Assignment ▸ Starting with the line containing "A fitted model's" and going on through the line containing "Within ML-r2SCAN with", return the lines of the data below exactly, and only those.

Source material ▸
* * * * *
LiSr2Cu2 [Cmmm] / ML-DFT-r2SCAN / elastic constant (C12) 19 GPa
A fitted model's guesses for materials that may not exist (not calculations).

Within ML-r2SCAN with hybrid band edges, Tb$_{0.9}$Lu$_{0.1}$O$_{1.5}$/4H-SiC (remark: a learned potential made the glass; this method failed a lab check; 4f levels left out) is found to have a ΔE$_c$ (barrier for electrons) of -0.29 eV.

A dilute Se solute in rhombohedral Bi (#166) was studied in ML-r2SCAN+rVV10, where its solution energy referenced to the solute's elemental chemical potential equals -0.08 eV.

Within ML-r2SCAN+rVV10, Li(110) [Im$\bar{3}$m] on a PaN(110) [Fm$\bar{3}$m] substrate (remark: this method failed a lab check) is found to have an ideal work of separation of 1.68 J m-2.

Within ML-r2SCAN+rVV10, a neutral In vacancy in In2SiSe (I-42d) (In-rich) is found to have an E$_{form}$ of 2.42 eV.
# Estimates from a network trained on simulations for known or invented materials (not calculations)

Ge2Sb2Se5 (P-3m1), (0001) surface
functional: ML-RPBE
ΔE_O (RPBE): 2.1 eV

orthorhombic yttrium lanthanum oxide YLaO3 (121) (Pnma)
functional: an ML model of the study of adsorption in HSE06+D4 (starting from r2SCAN's structures)
H adsorption energy (HSE06+D4): 0.4 eV

hexagonal yttrium phosphide YP2 (10-11) (P6/mmm)
functional: an ML model of the study of adsorption in HSE06 (starting from r2SCAN+rVV10's structures)
ΔE_ads(H2O) at the HSE06 level: -0.7 eV

monoclinic iron germanide Fe3Ge4 (401) (C2/m)
functional: ML-RPBE
ΔE_N (RPBE): 0.4 eV

orthorhombic calcium silver arsenide CaAgAs2 (011) (Pnma)
functional: ML-RPBE
adsorption energy of CH3 calculated with the RPBE functional: 0.8 eV

hexagonal boron subarsenide (10-12) (P6_3/m)
functional: ML-RPBE
adsorption energy of CH3 calculated with the RPBE functional: 0.0 eV

URh2Pd3 (Cmmm), (110) surface
functional: ML-BEEF-vdW, on RPBE's structures
energy of adsorption E_ad of oxygen at the BEEF-vdW level: -0.8 eV

HgPt2Sn (Fm-3m), (110) surface
functional: ML-RPBE
adsorption energy of CO calculated with the RPBE functional: -0.8 eV

rhombohedral calcium nickel hafnium oxide CaNiHf2O6 (11-20) (R-3)
functional: an ML model of the study of adsorption in HSE06 (starting from r2SCAN+rVV10's structures)
ΔE_ads(CO) at the HSE06 level: -0.7 eV

tetragonal MgGe2Bi2 (103) (I4_1/amd)
functional: ML-RPBE
adsorption energy of CO calculated with the RPBE functional: -0.3 eV

trigonal magnesium hafnium niobium nitride Mg2Hf5NbN8 (10-10) (P-3m1)
functional: ML-RPBE
adsorption energy of CO calculated with the RPBE functional: -1.4 eV

hexagonal lithium silver carbide LiAgC2 (0001) (P-6m2)
functional: ML-RPBE
ΔE_C (RPBE): 4.5 eV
* * * * *
Result of this task ▸
A fitted model's guesses for materials that may not exist (not calculations).

Within ML-r2SCAN with hybrid band edges, Tb$_{0.9}$Lu$_{0.1}$O$_{1.5}$/4H-SiC (remark: a learned potential made the glass; this method failed a lab check; 4f levels left out) is found to have a ΔE$_c$ (barrier for electrons) of -0.29 eV.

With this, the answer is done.